### Exercise instructions
Your answer should consist only of the lines below from the one with "A: The static dielectric constant ε_0 is 13.0." through the one with "A: The static dielectric constant ε_0 is 20.9.", copied exactly.
* * *
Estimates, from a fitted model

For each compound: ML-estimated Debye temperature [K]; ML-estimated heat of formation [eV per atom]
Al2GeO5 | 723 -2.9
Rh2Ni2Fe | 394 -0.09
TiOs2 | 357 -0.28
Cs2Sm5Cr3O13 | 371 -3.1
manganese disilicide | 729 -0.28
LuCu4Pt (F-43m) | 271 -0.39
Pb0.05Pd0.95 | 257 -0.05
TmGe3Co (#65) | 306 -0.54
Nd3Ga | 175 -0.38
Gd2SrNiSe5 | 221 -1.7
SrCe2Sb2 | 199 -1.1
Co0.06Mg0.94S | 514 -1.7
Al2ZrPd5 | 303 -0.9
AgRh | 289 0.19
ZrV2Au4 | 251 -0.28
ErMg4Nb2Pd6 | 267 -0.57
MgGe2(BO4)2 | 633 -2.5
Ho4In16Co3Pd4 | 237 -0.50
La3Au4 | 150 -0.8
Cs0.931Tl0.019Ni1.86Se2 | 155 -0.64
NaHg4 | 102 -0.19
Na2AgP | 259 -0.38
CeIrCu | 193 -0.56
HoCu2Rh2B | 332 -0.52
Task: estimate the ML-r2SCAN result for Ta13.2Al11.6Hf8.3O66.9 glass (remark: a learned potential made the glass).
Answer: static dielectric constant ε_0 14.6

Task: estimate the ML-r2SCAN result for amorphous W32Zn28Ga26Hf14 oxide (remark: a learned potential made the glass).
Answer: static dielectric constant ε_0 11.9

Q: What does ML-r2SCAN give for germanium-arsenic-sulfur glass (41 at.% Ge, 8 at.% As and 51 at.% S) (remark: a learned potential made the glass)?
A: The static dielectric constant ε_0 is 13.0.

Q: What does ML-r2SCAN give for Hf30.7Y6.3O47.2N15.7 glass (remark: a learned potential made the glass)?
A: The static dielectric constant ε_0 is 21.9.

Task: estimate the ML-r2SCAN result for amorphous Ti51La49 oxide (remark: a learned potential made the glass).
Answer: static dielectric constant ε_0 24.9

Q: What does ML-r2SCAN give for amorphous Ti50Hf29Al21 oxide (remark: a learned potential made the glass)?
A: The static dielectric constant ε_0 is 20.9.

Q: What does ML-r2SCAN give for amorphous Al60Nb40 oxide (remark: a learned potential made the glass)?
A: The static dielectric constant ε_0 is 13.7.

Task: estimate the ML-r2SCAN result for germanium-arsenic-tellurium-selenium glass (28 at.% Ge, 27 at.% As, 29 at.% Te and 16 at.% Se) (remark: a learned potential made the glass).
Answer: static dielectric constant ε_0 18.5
* * *
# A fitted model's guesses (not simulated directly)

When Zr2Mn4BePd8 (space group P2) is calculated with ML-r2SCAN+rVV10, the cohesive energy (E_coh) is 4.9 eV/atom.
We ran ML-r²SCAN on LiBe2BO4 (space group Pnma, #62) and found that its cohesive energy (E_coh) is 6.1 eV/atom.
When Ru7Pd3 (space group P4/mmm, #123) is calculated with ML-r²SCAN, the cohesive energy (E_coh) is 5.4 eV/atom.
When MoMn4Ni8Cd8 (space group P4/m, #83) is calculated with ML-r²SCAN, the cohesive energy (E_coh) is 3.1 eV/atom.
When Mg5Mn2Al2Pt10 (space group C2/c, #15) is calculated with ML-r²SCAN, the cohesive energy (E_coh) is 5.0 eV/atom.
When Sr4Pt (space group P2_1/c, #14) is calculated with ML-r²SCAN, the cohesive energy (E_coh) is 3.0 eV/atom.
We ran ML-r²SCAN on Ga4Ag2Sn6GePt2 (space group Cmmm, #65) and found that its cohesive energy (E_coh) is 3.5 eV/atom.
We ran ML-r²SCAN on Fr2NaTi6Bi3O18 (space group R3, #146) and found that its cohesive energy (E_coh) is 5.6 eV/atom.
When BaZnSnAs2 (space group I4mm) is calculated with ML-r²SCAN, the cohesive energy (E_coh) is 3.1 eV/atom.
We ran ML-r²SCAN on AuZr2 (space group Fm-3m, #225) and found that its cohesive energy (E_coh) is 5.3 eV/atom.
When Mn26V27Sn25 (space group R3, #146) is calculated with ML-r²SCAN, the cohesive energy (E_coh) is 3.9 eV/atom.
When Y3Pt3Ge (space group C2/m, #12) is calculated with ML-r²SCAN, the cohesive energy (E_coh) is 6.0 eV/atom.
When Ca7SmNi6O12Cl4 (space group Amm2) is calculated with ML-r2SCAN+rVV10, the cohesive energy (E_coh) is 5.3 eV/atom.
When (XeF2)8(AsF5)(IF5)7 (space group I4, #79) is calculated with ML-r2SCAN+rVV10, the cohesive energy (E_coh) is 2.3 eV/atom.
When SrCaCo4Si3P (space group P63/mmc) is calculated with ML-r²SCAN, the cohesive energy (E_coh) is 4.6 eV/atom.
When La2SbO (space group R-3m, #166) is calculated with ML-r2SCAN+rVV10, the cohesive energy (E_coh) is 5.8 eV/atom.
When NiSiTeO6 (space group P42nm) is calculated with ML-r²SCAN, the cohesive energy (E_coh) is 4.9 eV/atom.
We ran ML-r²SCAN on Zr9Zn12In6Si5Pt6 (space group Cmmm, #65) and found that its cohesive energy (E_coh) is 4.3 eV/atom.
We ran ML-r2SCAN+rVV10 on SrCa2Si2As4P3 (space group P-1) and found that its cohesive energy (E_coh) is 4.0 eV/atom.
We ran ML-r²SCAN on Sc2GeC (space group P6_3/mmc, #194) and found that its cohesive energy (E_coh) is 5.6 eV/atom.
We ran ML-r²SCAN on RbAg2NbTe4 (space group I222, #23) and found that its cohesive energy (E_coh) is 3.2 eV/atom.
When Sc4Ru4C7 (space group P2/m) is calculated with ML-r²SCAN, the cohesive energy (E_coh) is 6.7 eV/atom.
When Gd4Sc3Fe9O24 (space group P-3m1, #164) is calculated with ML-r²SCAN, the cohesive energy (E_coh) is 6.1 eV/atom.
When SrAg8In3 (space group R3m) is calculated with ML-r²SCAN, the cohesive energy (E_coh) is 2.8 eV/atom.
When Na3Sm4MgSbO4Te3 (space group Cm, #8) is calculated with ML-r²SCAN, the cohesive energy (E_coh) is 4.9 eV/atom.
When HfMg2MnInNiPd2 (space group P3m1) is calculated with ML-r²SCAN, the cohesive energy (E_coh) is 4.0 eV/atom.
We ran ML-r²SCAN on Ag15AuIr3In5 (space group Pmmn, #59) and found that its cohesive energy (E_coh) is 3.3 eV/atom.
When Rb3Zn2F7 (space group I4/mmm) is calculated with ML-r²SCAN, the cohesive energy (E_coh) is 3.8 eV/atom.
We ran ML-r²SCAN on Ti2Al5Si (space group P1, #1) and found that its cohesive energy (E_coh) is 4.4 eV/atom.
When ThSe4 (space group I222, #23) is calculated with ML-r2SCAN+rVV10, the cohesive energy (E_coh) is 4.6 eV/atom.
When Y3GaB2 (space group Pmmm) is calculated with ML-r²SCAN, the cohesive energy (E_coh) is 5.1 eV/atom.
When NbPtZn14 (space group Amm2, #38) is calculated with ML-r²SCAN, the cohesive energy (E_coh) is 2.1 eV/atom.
* * *
### Final answer
A: The static dielectric constant ε_0 is 13.0.

Q: What does ML-r2SCAN give for Hf30.7Y6.3O47.2N15.7 glass (remark: a learned potential made the glass)?
A: The static dielectric constant ε_0 is 21.9.

Task: estimate the ML-r2SCAN result for amorphous Ti51La49 oxide (remark: a learned potential made the glass).
Answer: static dielectric constant ε_0 24.9

Q: What does ML-r2SCAN give for amorphous Ti50Hf29Al21 oxide (remark: a learned potential made the glass)?
A: The static dielectric constant ε_0 is 20.9.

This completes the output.